Scan the entries below for the word "energy". Copy out every line in which it occurs.

——

# ML estimates

ML-r2SCAN predicts that Ca6Co5Pt (space group P1) has a Drude plasma frequency of 1.83 eV.
ML-r2SCAN gives Sc8OTe4S3 (space group R-3m) a Drude plasma frequency of 2.05 eV.
ML-r2SCAN gives Mg12In4SnGe3 (space group Immm) a Drude plasma frequency of 3.72 eV.
ML-r2SCAN predicts that CoAlPt6 (space group #123) has a Drude plasma frequency of 4.83 eV.
ML-r2SCAN predicts that Ca2Nb2Zn7Ir (space group #115) has a Drude plasma frequency of 2.77 eV.
ML-r2SCAN predicts that Ta12Mg3As (space group #164) has a Drude plasma frequency of 2.83 eV.
ML-r2SCAN predicts that Mg2AlGa3Ge2Au (space group #1) has a Drude plasma frequency of 4.34 eV.
ML-r2SCAN predicts that Hf2Pd4Ni3 (space group #12) has a Drude plasma frequency of 3.24 eV.
ML-r2SCAN gives In3C (space group #51) a Drude plasma frequency of 5.82 eV.
ML-r2SCAN gives Ta2Mn5Ge2Au2 (space group Pmn21) a Drude plasma frequency of 1.98 eV.
ML-r2SCAN predicts that LaRuZn11 (space group C2/m) has a Drude plasma frequency of 3.61 eV.
ML-r2SCAN predicts that NdMnSi (space group P4/nmm) has a Drude plasma frequency of 1.27 eV.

# Estimates from a network trained on simulations for materials that may not exist

According to ML-r2SCAN+rVV10, an orthorhombic CaSO4(100)/rhombohedral NaNO3(0001) stack (remark: this method failed a lab check) has an ideal work of separation (W_sep) of 0.5 J m⁻².
According to ML-RPBE, the (331) surface of ZrPd4In (F-43m) has an adsorption energy of atomic hydrogen at the GGA-RPBE level of -0.4 eV.
At the ML-r2SCAN+rVV10 level, CuInFBr3 (P1) shows an effective hole mass of 6 m0.
According to ML-r²SCAN, Fe in dilute solid solution in fcc Ni has an impurity solution energy relative to its pure element of -0.2 eV.
According to ML-r2SCAN+rVV10, HfSiS/single-layer α-In2Se3 (octahedral In down) has an unrelaxed work of separation W_sep of 0.3 J m⁻².
At the ML-HSE06+SOC level, the AlxGa1−xAs (x = 0.4375)/InxAl1−xP (x = 0.9375) interface, strained to InP (110) (remark: this method failed a lab check) shows a CBO (In0.9375Al0.0625P − Al0.4375Ga0.5625As) of -0.1 eV.
According to ML-r2SCAN with HSE06 band edges, InAlP2(001) contacted by Zr3Au (remark: this method failed a lab check) has an electron injection barrier of 0.9 eV.
At the ML model of a dielectric-dependent hybrid+SOC level, the PbSnxTi1−xO3 (x = 0.25)/NaSbO3 interface, strained to SrTiO3 (001) (remark: this method failed a lab check) shows a VBO (PbSn0.25Ti0.75O3 − NaSbO3) of 1.9 eV.
At the ML-r²SCAN level, the (001) surface of Ni6Zn2N (P21/c) shows a work function Φ of 4.8 eV.
At the ML-r2SCAN+U level, Ca4Mn3CrGe4O20 (Pbca, #61) shows a K0 of 125 GPa.
At the ML-r²SCAN level, a neutral oxygen vacancy (VO) in potassium molybdenum oxide K24Mo8O33 (Amm2, #38) (O-rich conditions) shows an E_form of 4.2 eV.
According to ML-r²SCAN, BeAl8Sb2Te3P6 (Cc, #9) has an estimated bandgap energy of 1.2 eV.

——

• [ANSWER BOX]
According to ML-RPBE, the (331) surface of ZrPd4In (F-43m) has an adsorption energy of atomic hydrogen at the GGA-RPBE level of -0.4 eV.
According to ML-r²SCAN, Fe in dilute solid solution in fcc Ni has an impurity solution energy relative to its pure element of -0.2 eV.
According to ML-r²SCAN, BeAl8Sb2Te3P6 (Cc, #9) has an estimated bandgap energy of 1.2 eV.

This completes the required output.